#### WHAT TO WORK ON
Every line of the records below that has the word "frequency" should be copied.

★ ★ ★ ★ ★

{"formula": "In0.375Ga0.625As0.4375P0.5625/In0.625Al0.375As on Ge(110)", "xc": "ML-HSE06 + spin-orbit coupling", "estimated energy gap of In₀.₃₇₅Ga₀.₆₂₅As₀.₄₃₇₅P₀.₅₆₂₅ [eV]": 1.49}
{"formula": "junction between aluminum arsenide and InAlP (In fraction 0.3125), pseudomorphic on Ge(001)", "xc": "ML-HSE06 + spin-orbit coupling", "estimated energy gap of AlAs [eV]": 1.94}
{"formula": "MgS0.1875Se0.8125/Al0.125Ga0.875As0.25P0.5Sb0.25 on Zn0.875Cd0.125Se(001)", "xc": "ML-HSE06 + spin-orbit coupling", "estimated energy gap of MgS₀.₁₈₇₅Se₀.₈₁₂₅ [eV]": 3.49}
{"formula": "junction between gallium antimonide and In₀.₀₆₂₅Al₀.₀₆₂₅Ga₀.₈₇₅Sb, pseudomorphic on InP(001)", "xc": "ML-HSE06 + spin-orbit coupling", "estimated energy gap of GaSb [eV]": 0.66}
{"formula": "junction between AlGaAs (Al fraction 0.5625) and aluminum arsenide, pseudomorphic on InP(001)", "xc": "ML-HSE06 + spin-orbit coupling", "estimated energy gap of Al₀.₅₆₂₅Ga₀.₄₃₇₅As [eV]": 1.50}
{"formula": "In0.625Al0.375As0.6875Sb0.3125/Al0.125Ga0.875Sb on GaSb(001)", "xc": "ML-HSE06 + spin-orbit coupling", "estimated energy gap of In₀.₆₂₅Al₀.₃₇₅As₀.₆₈₇₅Sb₀.₃₁₂₅ [eV]": 0.70}
{"formula": "junction between zinc selenide and AlAsP (P fraction 0.875), pseudomorphic on GaP(110)", "xc": "ML-HSE06 + spin-orbit coupling", "estimated energy gap of ZnSe [eV]": 2.21}
{"formula": "junction between In₀.₈₁₂₅Al₀.₁₈₇₅As₀.₈₇₅P₀.₁₂₅ and In₀.₉₃₇₅Al₀.₀₆₂₅As₀.₅P₀.₅, pseudomorphic on InP(001)", "xc": "ML-HSE06 + spin-orbit coupling", "estimated energy gap of In₀.₈₁₂₅Al₀.₁₈₇₅As₀.₈₇₅P₀.₁₂₅ [eV]": 0.87}
{"formula": "InAs0.3125P0.6875/Al0.625Ga0.375As0.5Sb0.5 on InP(001)", "xc": "ML-HSE06 + spin-orbit coupling", "estimated energy gap of InAs₀.₃₁₂₅P₀.₆₈₇₅ [eV]": 1.01}
{"formula": "junction between In₀.₁₂₅Ga₀.₈₇₅P₀.₇₅Sb₀.₂₅ and AlAsSb (Sb fraction 0.3125), pseudomorphic on AlAs₀.₈₇₅Sb₀.₁₂₅(001)", "xc": "ML-HSE06 + spin-orbit coupling", "estimated energy gap of In₀.₁₂₅Ga₀.₈₇₅P₀.₇₅Sb₀.₂₅ [eV]": 1.39}
{"formula": "junction between SiGe (Ge fraction 0.84375) and SiGe (Ge fraction 0.125), pseudomorphic on GaAs(110)", "xc": "ML-HSE06 + spin-orbit coupling", "estimated energy gap of Si₀.₁₅₆₂₅Ge₀.₈₄₃₇₅ [eV]": 0.82}
{"formula": "Cd0.25Zn0.75O/In0.25Al0.75N on Al0.8125Ga0.1875N(0001)", "xc": "ML-HSE06 + spin-orbit coupling", "estimated energy gap of Cd₀.₂₅Zn₀.₇₅O [eV]": 1.70}
{"formula": "junction between ZnCdSe (Zn fraction 0.375) and In₀.₅Al₀.₃₇₅Ga₀.₁₂₅As, pseudomorphic on InP(001)", "xc": "ML-HSE06 + spin-orbit coupling", "estimated energy gap of Zn₀.₃₇₅Cd₀.₆₂₅Se [eV]": 1.60}
{"formula": "junction between AlGaN (Al fraction 0.0625) and In₀.₃₁₂₅Al₀.₂₅Ga₀.₄₃₇₅N, pseudomorphic on In₀.₃₁₂₅Al₀.₆₈₇₅N(10−10)", "xc": "ML-HSE06 + spin-orbit coupling", "estimated energy gap of Al₀.₀₆₂₅Ga₀.₉₃₇₅N [eV]": 3.11}
{"formula": "junction between indium arsenide and In₀.₅₆₂₅Al₀.₄₃₇₅As₀.₅Sb₀.₅, pseudomorphic on GaSb(001)", "xc": "ML-HSE06 + spin-orbit coupling", "estimated energy gap of InAs [eV]": 0.260}
{"formula": "junction between Al₀.₈₇₅Ga₀.₁₂₅As₀.₅₆₂₅P₀.₄₃₇₅ and InGaAs (In fraction 0.625), pseudomorphic on InP(001)", "xc": "ML-HSE06 + spin-orbit coupling", "estimated energy gap of Al₀.₈₇₅Ga₀.₁₂₅As₀.₅₆₂₅P₀.₄₃₇₅ [eV]": 1.49}
{"formula": "junction between Zn₀.₈₇₅Cd₀.₁₂₅S₀.₆₂₅Te₀.₃₇₅ and InGaP (In fraction 0.4375), pseudomorphic on In₀.₃₁₂₅Al₀.₆₈₇₅P(001)", "xc": "ML-HSE06 + spin-orbit coupling", "estimated energy gap of Zn₀.₈₇₅Cd₀.₁₂₅S₀.₆₂₅Te₀.₃₇₅ [eV]": 1.87}
{"formula": "InAs/Al0.9375Ga0.0625As0.3125Sb0.6875 on GaSb(001)", "xc": "ML-HSE06 + spin-orbit coupling", "estimated energy gap of InAs [eV]": 0.256}
{"formula": "junction between CdS₀.₂₅Se₀.₄₃₇₅Te₀.₃₁₂₅ and AlAsSb (Sb fraction 0.875), pseudomorphic on InAs(110)", "xc": "ML-HSE06 + spin-orbit coupling", "estimated energy gap of CdS₀.₂₅Se₀.₄₃₇₅Te₀.₃₁₂₅ [eV]": 1.18}
{"formula": "AlAs/GaAs0.5P0.5 on In0.0625Ga0.9375P(001)", "xc": "ML-HSE06 + spin-orbit coupling", "estimated energy gap of AlAs [eV]": 1.63}
{"formula": "junction between InGaAs (In fraction 0.5) and aluminum antimonide, pseudomorphic on GaSb(001)", "xc": "ML-HSE06 + spin-orbit coupling", "estimated energy gap of In₀.₅Ga₀.₅As [eV]": 0.258}
{"formula": "junction between ZnSTe (Te fraction 0.625) and AlAsSb (Sb fraction 0.6875), pseudomorphic on InP(001)", "xc": "ML-HSE06 + spin-orbit coupling", "estimated energy gap of ZnS₀.₃₇₅Te₀.₆₂₅ [eV]": 1.82}
{"formula": "junction between In₀.₂₅Al₀.₇₅As₀.₇₅P₀.₂₅ and Zn₀.₈₁₂₅Mg₀.₁₈₇₅S₀.₃₇₅Se₀.₆₂₅, pseudomorphic on Al₀.₄₃₇₅Ga₀.₅₆₂₅P(001)", "xc": "ML-HSE06 + spin-orbit coupling", "estimated energy gap of In₀.₂₅Al₀.₇₅As₀.₇₅P₀.₂₅ [eV]": 1.46}
{"formula": "junction between InAlN (In fraction 0.25) and AlGaN (Al fraction 0.75), pseudomorphic on GaN(0001)", "xc": "ML-HSE06 + spin-orbit coupling", "estimated energy gap of In₀.₂₅Al₀.₇₅N [eV]": 3.45}
{"formula": "junction between In₀.₁₂₅Al₀.₈₁₂₅Ga₀.₀₆₂₅Sb and InAsSb (Sb fraction 0.0625), pseudomorphic on InAs(001)", "xc": "ML-HSE06 + spin-orbit coupling", "estimated energy gap of In₀.₁₂₅Al₀.₈₁₂₅Ga₀.₀₆₂₅Sb [eV]": 1.29}
{"formula": "junction between In₀.₁₈₇₅Al₀.₆₂₅Ga₀.₁₈₇₅As and In₀.₃₇₅Al₀.₃₁₂₅Ga₀.₃₁₂₅As, pseudomorphic on InP(001)", "xc": "ML-HSE06 + spin-orbit coupling", "estimated energy gap of In₀.₁₈₇₅Al₀.₆₂₅Ga₀.₁₈₇₅As [eV]": 1.60}
{"formula": "junction between HgCdS (Hg fraction 0.5625) and MgSSe (Se fraction 0.9375), pseudomorphic on InP(110)", "xc": "ML-HSE06 + spin-orbit coupling", "estimated energy gap of Hg₀.₅₆₂₅Cd₀.₄₃₇₅S [eV]": 1.06}
{"formula": "junction between InAlP (In fraction 0.875) and SiGe (Ge fraction 0.8125), pseudomorphic on Si(110)", "xc": "ML-HSE06 + spin-orbit coupling", "estimated energy gap of In₀.₈₇₅Al₀.₁₂₅P [eV]": 0.92}
{"formula": "junction between In₀.₆₈₇₅Al₀.₃₁₂₅P₀.₈₁₂₅Sb₀.₁₈₇₅ and In₀.₂₅Al₀.₇₅P₀.₅Sb₀.₅, pseudomorphic on InP(001)", "xc": "ML-HSE06 + spin-orbit coupling", "estimated energy gap of In₀.₆₈₇₅Al₀.₃₁₂₅P₀.₈₁₂₅Sb₀.₁₈₇₅ [eV]": 1.46}
{"formula": "junction between InAlP (In fraction 0.6875) and SiGe (Ge fraction 0.125), pseudomorphic on Si₀.₂₅Ge₀.₇₅(001)", "xc": "ML-HSE06 + spin-orbit coupling", "estimated energy gap of In₀.₆₈₇₅Al₀.₃₁₂₅P [eV]": 2.00}
{"formula": "junction between InGaAs (In fraction 0.5625) and Cd₀.₈₇₅Mg₀.₁₂₅S₀.₈₇₅Se₀.₁₂₅, pseudomorphic on ZnS₀.₅Se₀.₅(110)", "xc": "ML-HSE06 + spin-orbit coupling", "estimated energy gap of In₀.₅₆₂₅Ga₀.₄₃₇₅As [eV]": 0.63}
{"formula": "In0.75Ga0.25P/In0.375Al0.625As0.6875Sb0.3125 on InP(001)", "xc": "ML-HSE06 + spin-orbit coupling", "estimated energy gap of In₀.₇₅Ga₀.₂₅P [eV]": 1.35}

Surrogate-model predictions for real and hypothetical materials (not calculations).

ML-r2SCAN+rVV10 run on tetragonal GeS4Si (space group I4/mcm, No. 140) finished: shear modulus = 12 GPa
ML-r²SCAN run on triclinic CuNi3O6 (copper nickel oxide) (space group P-1, No. 2) finished: plasma frequency = 1.2 eV
ML-r2SCAN+rVV10 with HSE06 band edges run on Ca2N/1L-WSe2 junction (remark: this method failed a lab check) finished: electron barrier = 0.6 eV
ML-r2SCAN and PBEsol+U run on monoclinic Ag4MnBi2S6 (silver manganese bismuth sulfide) (space group P2_1/c, No. 14) finished: static dielectric constant = 35
ML-r2SCAN+rVV10 run on Ir(111) on NiGe(011) (MnP structure) (remark: this method failed a lab check) finished: work of separation = 3.1 J/m²
ML-r²SCAN run on orthorhombic Ta3Nb3In2N12 (tantalum niobium indium nitride) (space group Cmcm, No. 63) finished: formation energy = -0.8 eV/atom
ML-r2SCAN+rVV10 run on amorphous N92Li8 oxynitride with 5% N (remark: a learned potential made the glass) finished: density = 3.3 g/cm³
ML-r2SCAN+rVV10 with HSE06 band edges run on cubic NdZn(111)/monoclinic Li3TaO4(001) stack (remark: this method failed a lab check; 4f levels left out) finished: electron barrier = 1.3 eV
ML-HSE06 run on orthorhombic EuY2Se4 (europium yttrium selenide) (space group Pnma, No. 62) finished: estimated band gap = 1.4 eV
an ML model of a dielectric-dependent hybrid+SOC run on junction between PbGeO3 and PbTi0.5Zr0.5O3 (substrate: YInO3(001)) (remark: this method failed a lab check) finished: hole barrier from the first layer into the second = -0.2 eV
ML-r2SCAN+rVV10 run on amorphous As35Sb7Te43Se15 (at.%) (remark: a learned potential made the glass) finished: Young's modulus = 19 GPa
ML-r2SCAN+rVV10 run on tetragonal Br2CaF8 (space group I422, No. 97) finished: hole mass = 9 m_e
ML-r2SCAN+rVV10 run on orthorhombic K2ZrO3 (potassium zirconium oxide) (space group Cmcm, No. 63), (110) slab finished: ionization potential = 3.8 eV
ML-r²SCAN run on SrZn2As2 (space group P-3m1), (0001) surface, from the bulk band edges finished: ionization potential = 4.6 eV
ML-RPBE run on tetragonal Pr4Cu3Sb8 (praseodymium copper antimonide) (space group P-42m, No. 111), (313) slab finished: adsorption energy of CH3 by RPBE = 0.7 eV
ML-r²SCAN run on tetragonal NaAcTa2O7 (sodium actinium tantalum oxide) (space group P4/mmm, No. 123) finished: electron effective mass = 0.5 m_e
ML-r²SCAN run on orthorhombic SSn4Te3 (001) (space group Pmn2_1, No. 31) finished: adsorption energy of F by r2SCAN = 0.0 eV
ML-r2SCAN+rVV10 with HSE06 band edges run on ZrC(100)/1L-Bi2Te3 junction (remark: this method failed a lab check) finished: electron barrier = -0.8 eV
ML-r2SCAN+rVV10 run on Cu(111)/SiO2(0001) (quartz type) interface (remark: this method failed a lab check) finished: work of separation = 0.3 J/m²
ML-r2SCAN with HSE06 band edges run on LaNbO4 (space group C2/c), F on O's site, in the growth that favours it most (remark: further charges may be stable) finished: formation energy with Fermi level in mid gap = -0.5 eV
ML-r2SCAN+D3 run on amorphous Ge37Si16Se10Te37 (remark: a learned potential made the glass) finished: formation energy = 0.1 eV/atom
ML-r²SCAN run on triclinic AuMg2RhO6 (gold magnesium rhodium oxide) (space group P1, No. 1), (001) slab finished: surface energy = 1.1 J/m2
ML-r2SCAN+rVV10 run on cubic C16I3NaSr3 (space group I-43m, No. 217) finished: bulk modulus = 82 GPa
ML-r2SCAN+rVV10 run on amorphous In60Sn26Si8Fe6 oxide (remark: a learned potential made the glass) finished: Young's modulus = 109 GPa
ML-r2SCAN+rVV10 run on bilayer YOCl (remark: this method failed a lab check) finished: work of separation = 0.27 J/m²
ML-r²SCAN run on triclinic KSrGa3P4 (potassium strontium gallium phosphide) (space group P-1, No. 2) finished: hole mass = 0.7 m_e
ML-r2SCAN+D3 run on amorphous Ge12Si14Se74 (at.%) (remark: a learned potential made the glass) finished: estimated gap without tail states = 1.9 eV
ML-r2SCAN+rVV10 run on tetragonal In(101) on a tetragonal Mn3Ga(112) substrate (remark: this method failed a lab check) finished: work of separation = 1.9 J/m²
ML-HSE06+SOC run on junction between Ga0.875Al0.125As and Al0.75In0.25As (substrate: GaAs(001)) (remark: this method failed a lab check) finished: hole barrier from the first layer into the second = 0.2 eV
ML-r2SCAN, from the Fermi surface run on trigonal Au7Mn2Pd4Pt2Zr (space group P-3m1, No. 164) finished: mean plasma frequency = 4.2 eV
ML-r2SCAN and r2SCAN+rVV10 run on triclinic Ag2BaO3SSn (space group P1, No. 1) finished: static dielectric constant = 13
ML-r2SCAN+rVV10 run on tetragonal ZnIn2SnP4 (zinc indium tin phosphide) (space group I-42m, No. 121), (101) slab finished: surface energy = 1.0 J/m2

Properties predicted by machine learning for materials that may not exist (not first-principles results):

Task: estimate the ML-r²SCAN with HSE06's shift result for amorphous Se₈₇Te₈Sb₅ (remark: a learned potential made the glass; this method failed a lab check).
Answer: predicted optical band gap (Tauc) 1.22 eV

Q: What does ML-r²SCAN with HSE06's shift give for amorphous Se₈₂Sn₁₈ (remark: a learned potential made the glass; this method failed a lab check)?
A: The predicted optical band gap (Tauc) is 1.29 eV.

Task: estimate the ML-r²SCAN with HSE06's shift result for amorphous Si₀.₆₂Hf₀.₃₂La₀.₀₆O₁.₄₈N₀.₃₃ (remark: a learned potential made the glass; this method failed a lab check).
Answer: predicted optical band gap (Tauc) 4.91 eV

Task: estimate the ML-r²SCAN with HSE06's shift result for amorphous GeO₂-Al₂O₃-In₂O₃ (molar ratio 62.1:28.3:9.7) (remark: a learned potential made the glass; this method failed a lab check).
Answer: predicted optical band gap (Tauc) 3.99 eV

Task: estimate the ML-r²SCAN with HSE06's shift result for amorphous SnO₂-Ga₂O₃-SiO₂ (molar ratio 50.3:19.8:29.9) (remark: a learned potential made the glass; this method failed a lab check).
Answer: predicted optical band gap (Tauc) 3.11 eV

Q: What does ML-r²SCAN with HSE06's shift give for amorphous Si₀.₆₁Mg₀.₃₉O₀.₉₆N₀.₄₃ (remark: a learned potential made the glass; this method failed a lab check)?
A: The predicted optical band gap (Tauc) is 5.22 eV.

Task: estimate the ML-r²SCAN with HSE06's shift result for amorphous TiO₂-BaO-SiO₂ (molar ratio 75:20:5) (remark: a learned potential made the glass; this method failed a lab check).
Answer: predicted optical band gap (Tauc) 4.24 eV

Task: estimate the ML-r²SCAN with HSE06's shift result for amorphous SiO₂-P₂O₅-MgO (molar ratio 86.6:7:6.4) (remark: a learned potential made the glass; this method failed a lab check).
Answer: predicted optical band gap (Tauc) 7.55 eV

Q: What does ML-r²SCAN with HSE06's shift give for amorphous Si48B39Zn13 oxide (remark: a learned potential made the glass; this method failed a lab check)?
A: The predicted optical band gap (Tauc) is 6.02 eV.

Task: estimate the ML-r²SCAN with HSE06's shift result for amorphous Ba₄₃Se₃₇Sb₁₃Sn₇ (remark: a learned potential made the glass; this method failed a lab check).
Answer: predicted optical band gap (Tauc) 1.70 eV

Task: estimate the ML-r²SCAN with HSE06's shift result for amorphous Si₀.₉₂Zn₀.₀₈O₀.₃₈N₁.₀₃ (remark: a learned potential made the glass; this method failed a lab check).
Answer: predicted optical band gap (Tauc) 4.54 eV

Task: estimate the ML-r²SCAN with HSE06's shift result for amorphous As57S7Te36 (remark: a learned potential made the glass; this method failed a lab check).
Answer: predicted optical band gap (Tauc) 0.74 eV

Q: What does ML-r²SCAN with HSE06's shift give for amorphous Hf₀.₆₄Lu₀.₃₆O₁.₀₃N₀.₅₃ (remark: a learned potential made the glass; this method failed a lab check)?
A: The predicted optical band gap (Tauc) is 3.57 eV.

Q: What does ML-r²SCAN with HSE06's shift give for amorphous La₀.₄Hf₀.₃₅Al₀.₂₅O₁.₂N₀.₃₂ (remark: a learned potential made the glass; this method failed a lab check)?
A: The predicted optical band gap (Tauc) is 3.94 eV.

Task: estimate the ML-r²SCAN with HSE06's shift result for amorphous Si87Ba13 oxide (remark: a learned potential made the glass; this method failed a lab check).
Answer: predicted optical band gap (Tauc) 6.64 eV

Q: What does ML-r²SCAN with HSE06's shift give for amorphous Se₆₀Te₂₃Ge₁₇ (remark: a learned potential made the glass; this method failed a lab check)?
A: The predicted optical band gap (Tauc) is 1.22 eV.

Task: estimate the ML-r²SCAN with HSE06's shift result for amorphous Si₀.₆₇B₀.₂₇Al₀.₀₆O₁.₀₄N₀.₅₃ (remark: a learned potential made the glass; this method failed a lab check).
Answer: predicted optical band gap (Tauc) 5.45 eV

Q: What does ML-r²SCAN with HSE06's shift give for amorphous Sb54Ge8Te26S12 (remark: a learned potential made the glass; this method failed a lab check)?
A: The predicted optical band gap (Tauc) is 0.39 eV.

Q: What does ML-r²SCAN with HSE06's shift give for amorphous Si53Ga38La9 oxide (remark: a learned potential made the glass; this method failed a lab check)?
A: The predicted optical band gap (Tauc) is 5.41 eV.

Q: What does ML-r²SCAN with HSE06's shift give for amorphous In₄₃Ge₃₀Se₂₇ (remark: a learned potential made the glass; this method failed a lab check)?
A: The predicted optical band gap (Tauc) is 0.31 eV.

Q: What does ML-r²SCAN with HSE06's shift give for amorphous SnO₂-In₂O₃-HfO₂ (molar ratio 78.2:14.9:6.9) (remark: a learned potential made the glass; this method failed a lab check)?
A: The predicted optical band gap (Tauc) is 2.33 eV.

Task: estimate the ML-r²SCAN with HSE06's shift result for amorphous TiO₂-K₂O-B₂O₃-Na₂O (molar ratio 66.7:20:10.7:2.7) (remark: a learned potential made the glass; this method failed a lab check).
Answer: predicted optical band gap (Tauc) 4.37 eV

Task: estimate the ML-r²SCAN with HSE06's shift result for amorphous Al36P33Zr31 oxide (remark: a learned potential made the glass; this method failed a lab check).
Answer: predicted optical band gap (Tauc) 5.68 eV

Q: What does ML-r²SCAN with HSE06's shift give for amorphous Si₀.₄₅Ti₀.₃₁Al₀.₂₄O₀.₃₄N₁.₀₃ (remark: a learned potential made the glass; this method failed a lab check)?
A: The predicted optical band gap (Tauc) is 3.29 eV.

Q: What does ML-r²SCAN with HSE06's shift give for amorphous Si54Zn22Ca13Ti11 oxide (remark: a learned potential made the glass; this method failed a lab check)?
A: The predicted optical band gap (Tauc) is 4.62 eV.

Q: What does ML-r²SCAN with HSE06's shift give for amorphous Al₂O₃-MgO (molar ratio 90.5:9.5) (remark: a learned potential made the glass; this method failed a lab check)?
A: The predicted optical band gap (Tauc) is 5.44 eV.

Task: estimate the ML-r²SCAN with HSE06's shift result for amorphous Si84Ca16 oxynitride with 17% N (remark: a learned potential made the glass; this method failed a lab check).
Answer: predicted optical band gap (Tauc) 5.90 eV

Q: What does ML-r²SCAN with HSE06's shift give for amorphous Hf33Al29Y20Si18 oxynitride with 15% N (remark: a learned potential made the glass; this method failed a lab check)?
A: The predicted optical band gap (Tauc) is 4.62 eV.

Q: What does ML-r²SCAN with HSE06's shift give for amorphous Sb₅₁Se₂₉Hf₂₀ (remark: a learned potential made the glass; this method failed a lab check)?
A: The predicted optical band gap (Tauc) is 0.90 eV.

Q: What does ML-r²SCAN with HSE06's shift give for amorphous ZrO₂-TeO₂ (molar ratio 74:26) (remark: a learned potential made the glass; this method failed a lab check)?
A: The predicted optical band gap (Tauc) is 4.15 eV.

Q: What does ML-r²SCAN with HSE06's shift give for amorphous Ge₃₆Ga₂₅Si₂₅Se₁₄ (remark: a learned potential made the glass; this method failed a lab check)?
A: The predicted optical band gap (Tauc) is 0.89 eV.

Task: estimate the ML-r²SCAN with HSE06's shift result for amorphous Al₀.₅₅Si₀.₂₄Li₀.₂₁O₀.₀₅N₀.₉₁ (remark: a learned potential made the glass; this method failed a lab check).
Answer: predicted optical band gap (Tauc) 4.23 eV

★ ★ ★ ★ ★

#### RESULT OF THIS EXERCISE
ML-r²SCAN run on triclinic CuNi3O6 (copper nickel oxide) (space group P-1, No. 2) finished: plasma frequency = 1.2 eV
ML-r2SCAN, from the Fermi surface run on trigonal Au7Mn2Pd4Pt2Zr (space group P-3m1, No. 164) finished: mean plasma frequency = 4.2 eV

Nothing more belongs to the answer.